▸ Your task: Pick out the lines below that contain the string "itself" and copy them all.

Exercise inputs: Begin

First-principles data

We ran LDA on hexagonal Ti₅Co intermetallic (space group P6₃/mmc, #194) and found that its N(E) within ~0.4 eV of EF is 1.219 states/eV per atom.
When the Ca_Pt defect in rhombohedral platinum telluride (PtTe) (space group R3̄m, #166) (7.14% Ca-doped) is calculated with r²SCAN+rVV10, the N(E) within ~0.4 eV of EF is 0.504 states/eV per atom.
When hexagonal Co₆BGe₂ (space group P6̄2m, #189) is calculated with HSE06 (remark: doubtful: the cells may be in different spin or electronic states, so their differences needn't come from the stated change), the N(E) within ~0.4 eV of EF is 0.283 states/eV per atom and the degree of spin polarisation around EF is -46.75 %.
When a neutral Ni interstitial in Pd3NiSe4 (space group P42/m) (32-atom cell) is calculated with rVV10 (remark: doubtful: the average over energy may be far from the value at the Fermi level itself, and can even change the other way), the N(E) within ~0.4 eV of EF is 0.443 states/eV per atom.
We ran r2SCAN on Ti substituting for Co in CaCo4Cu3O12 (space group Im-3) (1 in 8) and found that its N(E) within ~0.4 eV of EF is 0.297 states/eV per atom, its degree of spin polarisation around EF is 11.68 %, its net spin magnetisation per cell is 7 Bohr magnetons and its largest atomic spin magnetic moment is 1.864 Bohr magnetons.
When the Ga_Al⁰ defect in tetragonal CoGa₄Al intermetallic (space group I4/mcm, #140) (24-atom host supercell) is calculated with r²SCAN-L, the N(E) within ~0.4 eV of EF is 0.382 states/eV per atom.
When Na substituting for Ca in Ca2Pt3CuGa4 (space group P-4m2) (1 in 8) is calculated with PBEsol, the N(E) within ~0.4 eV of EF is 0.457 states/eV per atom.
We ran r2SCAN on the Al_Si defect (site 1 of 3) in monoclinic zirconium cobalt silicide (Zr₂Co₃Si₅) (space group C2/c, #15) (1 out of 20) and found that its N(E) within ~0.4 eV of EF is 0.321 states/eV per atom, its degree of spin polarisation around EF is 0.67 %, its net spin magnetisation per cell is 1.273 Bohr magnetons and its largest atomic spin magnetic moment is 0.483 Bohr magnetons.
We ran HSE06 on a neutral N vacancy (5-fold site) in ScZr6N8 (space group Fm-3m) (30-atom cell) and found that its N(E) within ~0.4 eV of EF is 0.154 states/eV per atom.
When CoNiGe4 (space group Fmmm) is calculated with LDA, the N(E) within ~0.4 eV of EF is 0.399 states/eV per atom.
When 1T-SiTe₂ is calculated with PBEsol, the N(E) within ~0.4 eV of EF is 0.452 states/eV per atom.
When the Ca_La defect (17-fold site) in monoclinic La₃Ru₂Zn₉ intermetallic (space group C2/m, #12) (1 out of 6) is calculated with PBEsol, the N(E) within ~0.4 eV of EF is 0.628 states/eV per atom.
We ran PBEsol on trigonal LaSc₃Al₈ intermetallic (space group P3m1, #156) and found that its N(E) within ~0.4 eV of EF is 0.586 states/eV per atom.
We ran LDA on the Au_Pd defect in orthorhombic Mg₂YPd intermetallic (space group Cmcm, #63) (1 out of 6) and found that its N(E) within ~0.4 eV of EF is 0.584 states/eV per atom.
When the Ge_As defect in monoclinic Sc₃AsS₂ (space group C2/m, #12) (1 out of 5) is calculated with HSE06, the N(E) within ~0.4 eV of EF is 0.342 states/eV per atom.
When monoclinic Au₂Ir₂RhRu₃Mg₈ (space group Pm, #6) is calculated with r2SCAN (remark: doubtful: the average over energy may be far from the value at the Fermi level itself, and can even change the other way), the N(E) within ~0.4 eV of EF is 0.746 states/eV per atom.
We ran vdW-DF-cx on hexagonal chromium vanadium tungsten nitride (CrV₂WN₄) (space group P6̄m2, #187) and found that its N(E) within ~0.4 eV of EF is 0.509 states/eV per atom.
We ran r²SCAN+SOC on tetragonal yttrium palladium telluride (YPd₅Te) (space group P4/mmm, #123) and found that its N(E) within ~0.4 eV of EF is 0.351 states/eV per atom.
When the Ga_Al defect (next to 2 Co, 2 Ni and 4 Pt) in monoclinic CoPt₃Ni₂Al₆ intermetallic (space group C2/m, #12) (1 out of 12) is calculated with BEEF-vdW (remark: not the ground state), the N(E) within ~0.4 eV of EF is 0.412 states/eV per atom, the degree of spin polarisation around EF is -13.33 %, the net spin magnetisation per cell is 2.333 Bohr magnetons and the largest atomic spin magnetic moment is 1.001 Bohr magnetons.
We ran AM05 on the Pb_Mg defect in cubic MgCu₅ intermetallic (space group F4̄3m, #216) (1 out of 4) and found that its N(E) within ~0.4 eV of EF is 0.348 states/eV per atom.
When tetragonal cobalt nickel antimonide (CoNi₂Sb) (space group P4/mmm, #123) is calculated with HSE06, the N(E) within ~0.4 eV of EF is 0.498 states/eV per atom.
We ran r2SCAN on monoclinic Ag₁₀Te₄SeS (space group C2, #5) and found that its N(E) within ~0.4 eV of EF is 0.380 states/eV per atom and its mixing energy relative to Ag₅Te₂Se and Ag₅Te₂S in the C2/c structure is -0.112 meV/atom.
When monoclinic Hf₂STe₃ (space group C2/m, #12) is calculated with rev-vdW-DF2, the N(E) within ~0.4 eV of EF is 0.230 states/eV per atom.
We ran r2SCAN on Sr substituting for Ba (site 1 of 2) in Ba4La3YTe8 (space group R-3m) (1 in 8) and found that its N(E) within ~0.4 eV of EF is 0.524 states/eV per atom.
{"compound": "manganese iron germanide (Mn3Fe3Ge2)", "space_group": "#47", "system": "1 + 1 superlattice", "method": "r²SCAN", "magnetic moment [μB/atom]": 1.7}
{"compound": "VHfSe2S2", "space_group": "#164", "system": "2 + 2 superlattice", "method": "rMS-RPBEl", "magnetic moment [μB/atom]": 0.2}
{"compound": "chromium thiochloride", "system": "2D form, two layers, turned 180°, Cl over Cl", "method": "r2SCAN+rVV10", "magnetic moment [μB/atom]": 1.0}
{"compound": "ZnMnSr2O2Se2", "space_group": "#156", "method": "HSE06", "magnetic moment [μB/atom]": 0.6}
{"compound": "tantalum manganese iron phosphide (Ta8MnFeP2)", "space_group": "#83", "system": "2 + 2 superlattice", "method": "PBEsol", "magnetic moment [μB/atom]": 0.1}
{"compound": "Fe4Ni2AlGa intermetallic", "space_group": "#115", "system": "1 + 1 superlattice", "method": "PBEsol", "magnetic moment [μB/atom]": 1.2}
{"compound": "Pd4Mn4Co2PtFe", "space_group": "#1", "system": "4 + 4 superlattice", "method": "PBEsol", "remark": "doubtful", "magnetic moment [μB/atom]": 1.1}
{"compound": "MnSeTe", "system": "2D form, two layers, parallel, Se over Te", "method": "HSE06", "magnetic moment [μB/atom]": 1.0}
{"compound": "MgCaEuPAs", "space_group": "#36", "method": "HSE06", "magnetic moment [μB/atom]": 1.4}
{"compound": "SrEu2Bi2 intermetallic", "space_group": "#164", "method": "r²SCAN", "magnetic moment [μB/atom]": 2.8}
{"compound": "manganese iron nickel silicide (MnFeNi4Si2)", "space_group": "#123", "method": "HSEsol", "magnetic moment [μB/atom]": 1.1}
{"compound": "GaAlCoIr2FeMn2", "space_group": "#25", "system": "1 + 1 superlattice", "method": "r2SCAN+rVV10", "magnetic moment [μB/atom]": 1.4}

Exercise inputs: End

▸ Response to this exercise:
When a neutral Ni interstitial in Pd3NiSe4 (space group P42/m) (32-atom cell) is calculated with rVV10 (remark: doubtful: the average over energy may be far from the value at the Fermi level itself, and can even change the other way), the N(E) within ~0.4 eV of EF is 0.443 states/eV per atom.
When monoclinic Au₂Ir₂RhRu₃Mg₈ (space group Pm, #6) is calculated with r2SCAN (remark: doubtful: the average over energy may be far from the value at the Fermi level itself, and can even change the other way), the N(E) within ~0.4 eV of EF is 0.746 states/eV per atom.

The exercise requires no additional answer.